» Work order
Produce word for word the lines of the data below running from the one that has "Cl10 0.01386 0.01525 -0.03535" to the one that has "Cl13 0.00162 0.00082 0.00087", inclusive, and no others.

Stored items

Cl6 0.00031 -0.00079 0.00166
Cl7 0.00074 -0.00106 0.00016
Cl8 -0.00005 -0.00031 -0.00056
Cl9 -0.00706 -0.01299 0.02760
Cl10 -0.00016 -0.00082 0.00000
Cl11 0.00006 0.00168 0.00078
Cl12 -0.00022 -0.00009 -0.00133
Cl13 -0.00150 0.00080 0.00189
Cl14 0.00022 0.00071 -0.00133
Cl15 -0.00002 0.00010 -0.00134
Cl16 0.00030 -0.00080 -0.00091
Cl17 -0.00023 -0.00004 -0.00054
Cl18 -0.00042 -0.00032 -0.00139
Cl19 0.00003 0.00006 -0.00113
Cl20 -0.00177 -0.00187 -0.00469
Cu1 0.00345 -0.00070 -0.00235
Ga1 -0.00048 0.00112 0.00259
Ag1 0.00038 -0.00104 -0.00135
Cs1 -0.00317 0.00376 -0.00185
Cs2 -0.00023 0.00002 0.00112
Cs3 0.00623 0.00198 -0.00754
Cs4 0.01066 0.00533 -0.00430
Cs5 -0.00016 -0.00027 0.00142
Cs6 -0.00333 0.00721 -0.00651
Cs7 -0.00013 0.00041 0.00054
Cs8 -0.00010 -0.00005 0.00188

Cl10 moved by 0.01500 0.00000 0.00000
Li1 -0.00014 0.00009 0.00008
Na1 -0.00020 -0.00018 0.00026
Na2 -0.00024 -0.00098 0.00003
Na3 0.00164 -0.00255 0.00141
Na4 0.00028 0.00053 0.00016
Na5 -0.00056 -0.00073 0.00132
Na6 0.00171 0.00061 -0.00118
Na7 0.00051 -0.00047 -0.00042
Na8 0.00023 -0.00009 0.00043
Cl1 0.00055 0.00015 -0.00121
Cl2 -0.00134 -0.00027 0.00024
Cl3 0.00004 -0.00015 -0.00027
Cl4 0.00066 0.00112 0.00097
Cl5 -0.00036 -0.00074 0.00052
Cl6 -0.00003 -0.00019 0.00003
Cl7 0.00272 0.00611 0.00029
Cl8 -0.00025 0.00064 -0.00117
Cl9 0.00068 -0.00077 0.00021
Cl10 -0.04955 0.00220 0.00033
Cl11 -0.00137 -0.00120 0.00066
Cl12 0.00041 -0.00032 -0.00042
Cl13 0.00681 0.00041 0.00122
Cl14 0.00055 0.00125 -0.00006
Cl15 -0.00107 -0.00030 0.00037
Cl16 0.00206 0.00009 -0.00642
Cl17 0.00009 0.00003 -0.00021
Cl18 0.00255 -0.00144 0.00169
Cl19 -0.00047 0.00078 0.00113
Cl20 -0.00060 0.00022 -0.00005
Cu1 0.00311 -0.00063 -0.00128
Ga1 0.03341 -0.00656 0.00544
Ag1 0.00229 0.00125 -0.00350
Cs1 -0.00046 0.00025 0.00094
Cs2 -0.00034 0.00017 -0.00015
Cs3 0.00056 0.00112 -0.00055
Cs4 0.00040 0.00026 -0.00249
Cs5 0.00135 0.00014 0.00055
Cs6 -0.00125 0.00067 -0.00053
Cs7 -0.00009 0.00013 0.00080
Cs8 -0.00426 -0.00064 0.00087

Cl10 moved by -0.01500 0.00000 0.00000
Li1 -0.00023 -0.00029 -0.00025
Na1 -0.00006 -0.00014 0.00030
Na2 -0.00072 -0.00156 0.00064
Na3 -0.00084 0.00374 -0.00225
Na4 0.00041 -0.00001 0.00108
Na5 0.00068 0.00097 -0.00057
Na6 -0.00186 -0.00104 0.00223
Na7 0.00073 -0.00017 0.00025
Na8 0.00019 -0.00021 0.00029
Cl1 0.00066 -0.00032 0.00009
Cl2 0.00134 0.00005 -0.00224
Cl3 0.00004 -0.00016 -0.00106
Cl4 -0.00018 0.00070 0.00064
Cl5 -0.00056 -0.00041 0.00108
Cl6 0.00100 0.00038 0.00041
Cl7 -0.00159 -0.00580 -0.00016
Cl8 -0.00050 0.00061 -0.00147
Cl9 -0.00128 0.00013 0.00081
Cl10 0.05148 -0.00260 -0.00078
Cl11 0.00170 0.00232 -0.00021
Cl12 -0.00045 -0.00013 0.00004
Cl13 -0.00981 0.00053 0.00076
Cl14 -0.00054 -0.00166 -0.00102
Cl15 0.00056 0.00010 -0.00009
Cl16 -0.00151 -0.00134 0.00547
Cl17 -0.00028 0.00025 -0.00030
Cl18 -0.00312 0.00143 -0.00152
Cl19 0.00017 -0.00013 -0.00199
Cl20 -0.00052 0.00039 0.00012
Cu1 0.00310 -0.00045 -0.00176
Ga1 -0.03682 0.00662 -0.00071
Ag1 -0.00173 -0.00235 0.00240
Cs1 -0.00087 0.00067 -0.00136
Cs2 0.00014 0.00025 0.00096
Cs3 -0.00229 -0.00212 -0.00114
Cs4 0.00050 0.00124 0.00025
Cs5 -0.00145 -0.00028 0.00004
Cs6 0.00110 0.00041 -0.00062
Cs7 -0.00056 -0.00003 -0.00010
Cs8 0.00394 0.00040 0.00170

Cl10 moved by -0.00044 0.01499 0.00001
Li1 -0.00010 -0.00049 -0.00030
Na1 -0.00013 -0.00017 0.00061
Na2 -0.00054 -0.00172 0.00043
Na3 0.00093 0.00638 -0.00234
Na4 0.00048 -0.00052 0.00054
Na5 -0.00005 -0.00009 0.00090
Na6 -0.00066 0.00404 -0.00519
Na7 0.00060 -0.00049 -0.00011
Na8 0.00023 -0.00024 0.00021
Cl1 0.00064 -0.00013 -0.00076
Cl2 -0.00047 -0.00018 -0.00174
Cl3 0.00000 -0.00003 -0.00072
Cl4 0.00017 0.00066 0.00051
Cl5 -0.00043 0.00036 0.00059
Cl6 0.00051 0.00023 0.00075
Cl7 0.00738 0.00008 0.00049
Cl8 -0.00037 0.00090 -0.00147
Cl9 -0.00064 -0.00036 0.00104
Cl10 0.00317 -0.02715 0.01114
Cl11 -0.00011 0.00129 0.00024
Cl12 -0.00001 0.00027 -0.00015
Cl13 -0.00159 0.00078 0.00033
Cl14 0.00079 0.00289 0.00003
Cl15 -0.00010 0.00100 -0.00073
Cl16 0.00177 -0.00208 -0.00042
Cl17 -0.00004 0.00023 -0.00021
Cl18 -0.00160 0.00028 -0.00091
Cl19 -0.00011 -0.00020 0.00006
Cl20 -0.00059 0.00048 0.00019
Cu1 0.00307 -0.00061 -0.00106
Ga1 -0.00880 0.00991 0.00099
Ag1 -0.00137 -0.00011 -0.00184
Cs1 -0.00077 0.00146 0.00022
Cs2 -0.00012 0.00042 0.00084
Cs3 -0.00104 0.00272 -0.00047
Cs4 0.00017 0.00123 -0.00141
Cs5 0.00075 -0.00116 -0.00082
Cs6 -0.00007 -0.00041 -0.00062
Cs7 -0.00026 0.00014 0.00053
Cs8 -0.00069 0.00041 0.00065

Cl10 moved by 0.00044 -0.01499 -0.00001
Li1 -0.00027 0.00028 0.00014
Na1 -0.00013 -0.00015 -0.00007
Na2 -0.00041 -0.00081 0.00025
Na3 -0.00008 -0.00465 0.00126
Na4 0.00020 0.00103 0.00069
Na5 0.00018 0.00032 -0.00015
Na6 0.00054 -0.00449 0.00643
Na7 0.00064 -0.00016 -0.00006
Na8 0.00019 -0.00006 0.00051
Cl1 0.00056 -0.00003 -0.00035
Cl2 0.00043 -0.00005 -0.00026
Cl3 0.00007 -0.00027 -0.00060
Cl4 0.00032 0.00117 0.00111
Cl5 -0.00047 -0.00152 0.00099
Cl6 0.00045 -0.00003 -0.00033
Cl7 -0.00629 0.00025 -0.00037
Cl8 -0.00038 0.00035 -0.00116
Cl9 0.00006 -0.00027 -0.00001
Cl10 -0.00460 0.02659 -0.01126
Cl11 0.00039 -0.00020 0.00022
Cl12 -0.00003 -0.00072 -0.00024
Cl13 -0.00135 0.00012 0.00170
Cl14 -0.00073 -0.00326 -0.00109
Cl15 -0.00042 -0.00121 0.00104
Cl16 -0.00112 0.00086 -0.00065
Cl17 -0.00015 0.00004 -0.00031
Cl18 0.00104 -0.00026 0.00106
Cl19 -0.00019 0.00085 -0.00091
Cl20 -0.00053 0.00012 -0.00012
Cu1 0.00315 -0.00047 -0.00200
Ga1 0.00846 -0.00992 0.00359
Ag1 0.00204 -0.00097 0.00070
Cs1 -0.00059 -0.00054 -0.00059
Cs2 -0.00008 0.00000 -0.00002
Cs3 -0.00067 -0.00408 -0.00129
Cs4 0.00074 0.00026 -0.00084
Cs5 -0.00082 0.00102 0.00139
Cs6 -0.00009 0.00150 -0.00052
Cs7 -0.00038 -0.00003 0.00017
Cs8 0.00033 -0.00061 0.00195

Cl10 moved by -0.00429 -0.00307 0.01404
Li1 -0.00009 -0.00019 -0.00052
Na1 0.00001 -0.00024 -0.00049
Na2 -0.00062 -0.00109 0.00014
Na3 -0.00031 -0.00092 0.00180
Na4 0.00023 0.00063 0.00067
Na5 0.00035 0.00098 -0.00009
Na6 0.00105 -0.00745 0.01686
Na7 0.00053 -0.00063 -0.00065
Na8 0.00018 -0.00027 -0.00007
Cl1 0.00076 -0.00028 0.00086
Cl2 0.00184 -0.00046 -0.00082
Cl3 0.00012 -0.00013 -0.00032
Cl4 -0.00034 0.00068 0.00153
Cl5 -0.00062 -0.00108 0.00125
Cl6 0.00077 0.00065 0.00054
Cl7 -0.00151 -0.00143 -0.00139
Cl8 -0.00037 0.00033 -0.00093
Cl9 -0.00083 0.00032 0.00036
Cl10 0.01386 0.01525 -0.03535
Cl11 0.00074 0.00068 -0.00031
Cl12 -0.00022 -0.00027 -0.00014
Cl13 -0.00453 0.00009 0.00116
Cl14 -0.00019 -0.00076 -0.00163
Cl15 -0.00021 -0.00121 0.00061
Cl16 -0.00783 0.00011 0.00229
Cl17 -0.00004 0.00028 0.00030
Cl18 0.00036 -0.00055 0.00006
Cl19 0.00036 0.00125 0.00165
Cl20 -0.00071 0.00045 0.00062
Cu1 0.00308 -0.00030 -0.00201
Ga1 -0.00452 -0.00145 0.01015
Ag1 0.00118 -0.00243 0.00106
Cs1 -0.00132 0.00013 0.00229
Cs2 -0.00021 0.00042 -0.00052
Cs3 -0.00136 -0.00095 0.00038
Cs4 0.00001 0.00047 -0.00100
Cs5 -0.00001 -0.00099 0.00054
Cs6 0.00028 0.00084 -0.00010
Cs7 -0.00021 0.00018 -0.00095
Cs8 0.00037 -0.00070 0.00217

Cl10 moved by 0.00429 0.00307 -0.01404
Li1 -0.00029 -0.00001 0.00035
Na1 -0.00028 -0.00008 0.00105
Na2 -0.00032 -0.00145 0.00053
Na3 0.00111 0.00230 -0.00270
Na4 0.00045 -0.00012 0.00057
Na5 -0.00022 -0.00074 0.00085
Na6 -0.00099 0.00649 -0.01474
Na7 0.00071 -0.00002 0.00047
Na8 0.00025 -0.00002 0.00079
Cl1 0.00044 0.00011 -0.00200
Cl2 -0.00190 0.00025 -0.00120
Cl3 -0.00005 -0.00018 -0.00101
Cl4 0.00084 0.00115 0.00009
Cl5 -0.00029 -0.00007 0.00035
Cl6 0.00019 -0.00047 -0.00011
Cl7 0.00270 0.00185 0.00150
Cl8 -0.00038 0.00093 -0.00171
Cl9 0.00025 -0.00097 0.00068
Cl10 -0.01506 -0.01540 0.03423
Cl11 -0.00044 0.00042 0.00078
Cl12 0.00017 -0.00018 -0.00025
Cl13 0.00162 0.00082 0.00087
Cl14 0.00023 0.00035 0.00055
Cl15 -0.00030 0.00100 -0.00032
Cl16 0.00820 -0.00134 -0.00316
Cl17 -0.00015 -0.00001 -0.00082
Cl18 -0.00094 0.00056 0.00007
Cl19 -0.00065 -0.00058 -0.00248
Cl20 -0.00040 0.00015 -0.00055
Cu1 0.00314 -0.00078 -0.00104
Ga1 0.00390 0.00148 -0.00557
Ag1 -0.00049 0.00132 -0.00220
Cs1 0.00006 0.00079 -0.00297
Cs2 0.00001 0.00000 0.00134
Cs3 -0.00038 -0.00002 -0.00208
Cs4 0.00090 0.00102 -0.00126
Cs5 -0.00007 0.00084 0.00006
Cs6 -0.00043 0.00025 -0.00105
Cs7 -0.00044 -0.00009 0.00164
Cs8 -0.00072 0.00048 0.00043

Cl11 moved by 0.01500 0.00000 0.00000
Li1 -0.00064 -0.00092 0.00016
Na1 -0.00018 -0.00029 0.00001
Na2 0.00177 -0.00129 0.00126
Na3 0.01052 -0.00429 -0.00124
Na4 -0.00019 -0.00013 0.00019
Na5 0.00023 0.00024 0.00075
Na6 -0.00004 -0.00041 0.00031
Na7 0.00064 -0.00014 -0.00056
Na8 0.00028 -0.00020 0.00065
Cl1 0.00055 -0.00006 -0.00058
Cl2 -0.00233 -0.00086 -0.00070
Cl3 0.00008 -0.00011 -0.00045
Cl4 0.00032 0.00115 0.00114
Cl5 0.00365 -0.00026 -0.00247
Cl6 0.00024 0.00066 -0.00029
Cl7 0.00003 0.00112 -0.00030
Cl8 0.00053 0.00040 0.00066
Cl9 0.00078 -0.00066 0.00086
Cl10 -0.00218 -0.00053 -0.00005
Cl11 -0.04526 -0.00562 -0.00166
Cl12 0.00038 -0.00014 -0.00097
Cl13 0.00080 0.00142 0.00131
Cl14 0.00507 0.00029 0.00210
Cl15 -0.00050 0.00016 0.00057
Cl16 0.00015 -0.00065 -0.00137
Cl17 -0.00029 0.00012 -0.00038
Cl18 0.00017 0.00006 0.00014
Cl19 -0.00007 0.00021 -0.00021
Cl20 -0.00039 0.00041 0.00014
Cu1 0.00358 -0.00055 -0.00095
Ga1 0.00204 0.00019 0.00499
Ag1 0.00575 0.00944 -0.00327
Cs1 -0.00110 0.00046 -0.00008
Cs2 0.00000 0.00019 0.00028
Cs3 0.00299 0.00337 -0.00012
Cs4 0.00075 0.00077 -0.00152
Cs5 0.00129 -0.00012 0.00035
Cs6 0.01203 -0.00367 -0.00101
Cs7 -0.00057 0.00030 0.00056
Cs8 -0.00087 -0.00006 0.00172

Cl11 moved by -0.01500 0.00000 0.00000
Li1 0.00027 0.00071 -0.00031
Na1 -0.00008 -0.00003 0.00054
Na2 -0.00271 -0.00124 -0.00061
Na3 -0.00900 0.00495 0.00032
Na4 0.00087 0.00064 0.00104
Na5 -0.00011 -0.00001 0.00000
Na6 -0.00011 -0.00003 0.00075
Na7 0.00060 -0.00051 0.00038
Na8 0.00014 -0.00010 0.00006
Cl1 0.00065 -0.00010 -0.00053
Cl2 0.00229 0.00068 -0.00124
Cl3 -0.00001 -0.00019 -0.00087
Cl4 0.00017 0.00067 0.00047
Cl5 -0.00452 -0.00090 0.00399
Cl6 0.00072 -0.00047 0.00072
Cl7 0.00117 -0.00070 0.00042
Cl8 -0.00128 0.00086 -0.00332
Cl9 -0.00137 0.00004 0.00015
Cl10 0.00090 0.00006 -0.00024
Cl11 0.04541 0.00710 0.00226
Cl12 -0.00041 -0.00031 0.00059
Cl13 -0.00382 -0.00054 0.00070
Cl14 -0.00495 -0.00070 -0.00311
Cl15 -0.00002 -0.00037 -0.00028
Cl16 0.00046 -0.00058 0.00031
Cl17 0.00010 0.00015 -0.00014
Cl18 -0.00074 -0.00004 0.00001
Cl19 -0.00023 0.00045 -0.00062
Cl20 -0.00073 0.00020 -0.00008
Cu1 0.00263 -0.00053 -0.00211
Ga1 -0.00243 -0.00010 -0.00042
Ag1 -0.00511 -0.01096 0.00210
Cs1 -0.00025 0.00047 -0.00032
Cs2 -0.00020 0.00024 0.00053
Cs3 -0.00458 -0.00416 -0.00154
Cs4 0.00015 0.00072 -0.00073
Cs5 -0.00137 -0.00003 0.00022
Cs6 -0.01297 0.00503 -0.00011
Cs7 -0.00007 -0.00020 0.00014
Cs8 0.00051 -0.00015 0.00086

Cl11 moved by -0.00044 0.01499 0.00001
Li1 -0.00054 0.00006 0.00033
Na1 -0.00012 -0.00034 0.00001
Na2 -0.00077 0.00114 0.00233
Na3 -0.00691 0.00712 0.00043
Na4 0.00024 0.00024 0.00022
Na5 0.00016 -0.00061 0.00010
Na6 0.00018 -0.00087 0.00052
Na7 0.00064 -0.00025 0.00007
Na8 0.00021 -0.00021 0.00057
Cl1 0.00051 0.00031 -0.00038
Cl2 -0.00224 0.00487 0.00741
Cl3 -0.00001 0.00001 -0.00047
Cl4 0.00033 0.00102 0.00105
Cl5 0.00001 -0.00203 0.00016
Cl6 0.00090 0.00118 -0.00104
Cl7 0.00022 0.00985 0.00022
Cl8 -0.00108 -0.00065 -0.00199
Cl9 0.00030 0.00047 -0.00035
Cl10 -0.00235 0.00048 -0.00040
Cl11 -0.00459 -0.05160 -0.00850
Cl12 -0.00018 -0.00044 0.00036
Cl13 -0.00058 0.00061 0.00122
Cl14 -0.00026 -0.00178 -0.00023
Cl15 -0.00030 0.00021 0.00091
Cl16 -0.00003 -0.00001 -0.00324
Cl17 -0.00008 -0.00026 -0.00048
Cl18 0.00005 0.00059 0.00054
Cl19 -0.00020 0.00017 -0.00053
Cl20 -0.00044 0.00018 -0.00032
Cu1 0.00343 0.00040 -0.00130
Ga1 0.00340 -0.00131 0.00555
Ag1 0.01231 0.02335 -0.00094
Cs1 -0.00030 -0.00054 -0.00028
Cs2 -0.00024 0.00018 -0.00015
Cs3 0.00337 0.00418 -0.00024
Cs4 0.00049 -0.00069 -0.00121
Cs5 -0.00041 0.00163 -0.00186
Cs6 -0.00428 0.00267 -0.00039
Cs7 -0.00027 0.00036 0.00050
Cs8 -0.00059 0.00029 0.00177

Cl11 moved by 0.00044 -0.01499 -0.00001
Li1 0.00016 -0.00025 -0.00050
Na1 -0.00014 0.00002 0.00054
Na2 -0.00018 -0.00365 -0.00167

» Expected answer
Cl10 0.01386 0.01525 -0.03535
Cl11 0.00074 0.00068 -0.00031
Cl12 -0.00022 -0.00027 -0.00014
Cl13 -0.00453 0.00009 0.00116
Cl14 -0.00019 -0.00076 -0.00163
Cl15 -0.00021 -0.00121 0.00061
Cl16 -0.00783 0.00011 0.00229
Cl17 -0.00004 0.00028 0.00030
Cl18 0.00036 -0.00055 0.00006
Cl19 0.00036 0.00125 0.00165
Cl20 -0.00071 0.00045 0.00062
Cu1 0.00308 -0.00030 -0.00201
Ga1 -0.00452 -0.00145 0.01015
Ag1 0.00118 -0.00243 0.00106
Cs1 -0.00132 0.00013 0.00229
Cs2 -0.00021 0.00042 -0.00052
Cs3 -0.00136 -0.00095 0.00038
Cs4 0.00001 0.00047 -0.00100
Cs5 -0.00001 -0.00099 0.00054
Cs6 0.00028 0.00084 -0.00010
Cs7 -0.00021 0.00018 -0.00095
Cs8 0.00037 -0.00070 0.00217

Cl10 moved by 0.00429 0.00307 -0.01404
Li1 -0.00029 -0.00001 0.00035
Na1 -0.00028 -0.00008 0.00105
Na2 -0.00032 -0.00145 0.00053
Na3 0.00111 0.00230 -0.00270
Na4 0.00045 -0.00012 0.00057
Na5 -0.00022 -0.00074 0.00085
Na6 -0.00099 0.00649 -0.01474
Na7 0.00071 -0.00002 0.00047
Na8 0.00025 -0.00002 0.00079
Cl1 0.00044 0.00011 -0.00200
Cl2 -0.00190 0.00025 -0.00120
Cl3 -0.00005 -0.00018 -0.00101
Cl4 0.00084 0.00115 0.00009
Cl5 -0.00029 -0.00007 0.00035
Cl6 0.00019 -0.00047 -0.00011
Cl7 0.00270 0.00185 0.00150
Cl8 -0.00038 0.00093 -0.00171
Cl9 0.00025 -0.00097 0.00068
Cl10 -0.01506 -0.01540 0.03423
Cl11 -0.00044 0.00042 0.00078
Cl12 0.00017 -0.00018 -0.00025
Cl13 0.00162 0.00082 0.00087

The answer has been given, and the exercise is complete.